● Work item:
Please copy exactly the lines that run from the start of the entries to the line containing "hybrid DFT (HSE06) predicts that C", inclusive.

Dataset entries:

First-principles data

hybrid DFT (HSE06) gives C_Si in β-silicon nitride (charge +1, spin 1/2, about Cs symmetry, nucleus: N with 3 Si at 1.73 Å, 2.8 Å from the atom with the most spin, mean of 2 alike) a l = 1 component of the spin population in the atom's PAW sphere of 0.012 electrons.
hybrid DFT (HSE06) gives Ir_Si in low quartz (silica) (charge 0, spin 3/2, about C1 symmetry, nucleus: O with 1 Si at 1.61 Å and 1 Ir at 1.84 Å, 1.84 Å from the atom with the most spin) a l = 1 component of the spin population in the atom's PAW sphere of 0.201 electrons.
hybrid DFT (HSE06) predicts that the F_O–H_i pair in sapphire (aluminum oxide) (charge +1, spin 1/2, about C1 symmetry, nucleus: O with 4 Al at 1.86 to 1.99 Å and 1 H at 1.99 Å, 1.99 Å from the atom with the most spin) (remark: this charge is never the stable one) has a l = 1 component of the spin population in the atom's PAW sphere of 0.058 electrons.
hybrid DFT (HSE06) predicts that C on O's site next to N on O's site in monoclinic HfO2 in P21/c (charge +2, spin 1/2, on the O site with 3 Hf at a mean 2.08 Å and the O site with 3 Hf at a mean 2.08 Å, about C1 symmetry, nucleus: O with 4 Hf at 2.12 to 2.25 Å, 2.59 Å from the atom with the most spin) has a l = 1 component of the spin population in the atom's PAW sphere of 0.012 electrons.
hybrid DFT (HSE06) predicts that B on Ga's site next to interstitial N in wurtzite GaN in P63mc (charge 0, spin 1/2, about Cs symmetry, nucleus: N with 1 N at 1.35 Å and 3 Ga at 1.94 to 2.01 Å, 1.35 Å from the atom with the most spin) has a l = 1 component of the spin population in the atom's PAW sphere of 0.143 electrons.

● Task response:
First-principles data

hybrid DFT (HSE06) gives C_Si in β-silicon nitride (charge +1, spin 1/2, about Cs symmetry, nucleus: N with 3 Si at 1.73 Å, 2.8 Å from the atom with the most spin, mean of 2 alike) a l = 1 component of the spin population in the atom's PAW sphere of 0.012 electrons.
hybrid DFT (HSE06) gives Ir_Si in low quartz (silica) (charge 0, spin 3/2, about C1 symmetry, nucleus: O with 1 Si at 1.61 Å and 1 Ir at 1.84 Å, 1.84 Å from the atom with the most spin) a l = 1 component of the spin population in the atom's PAW sphere of 0.201 electrons.
hybrid DFT (HSE06) predicts that the F_O–H_i pair in sapphire (aluminum oxide) (charge +1, spin 1/2, about C1 symmetry, nucleus: O with 4 Al at 1.86 to 1.99 Å and 1 H at 1.99 Å, 1.99 Å from the atom with the most spin) (remark: this charge is never the stable one) has a l = 1 component of the spin population in the atom's PAW sphere of 0.058 electrons.
hybrid DFT (HSE06) predicts that C on O's site next to N on O's site in monoclinic HfO2 in P21/c (charge +2, spin 1/2, on the O site with 3 Hf at a mean 2.08 Å and the O site with 3 Hf at a mean 2.08 Å, about C1 symmetry, nucleus: O with 4 Hf at 2.12 to 2.25 Å, 2.59 Å from the atom with the most spin) has a l = 1 component of the spin population in the atom's PAW sphere of 0.012 electrons.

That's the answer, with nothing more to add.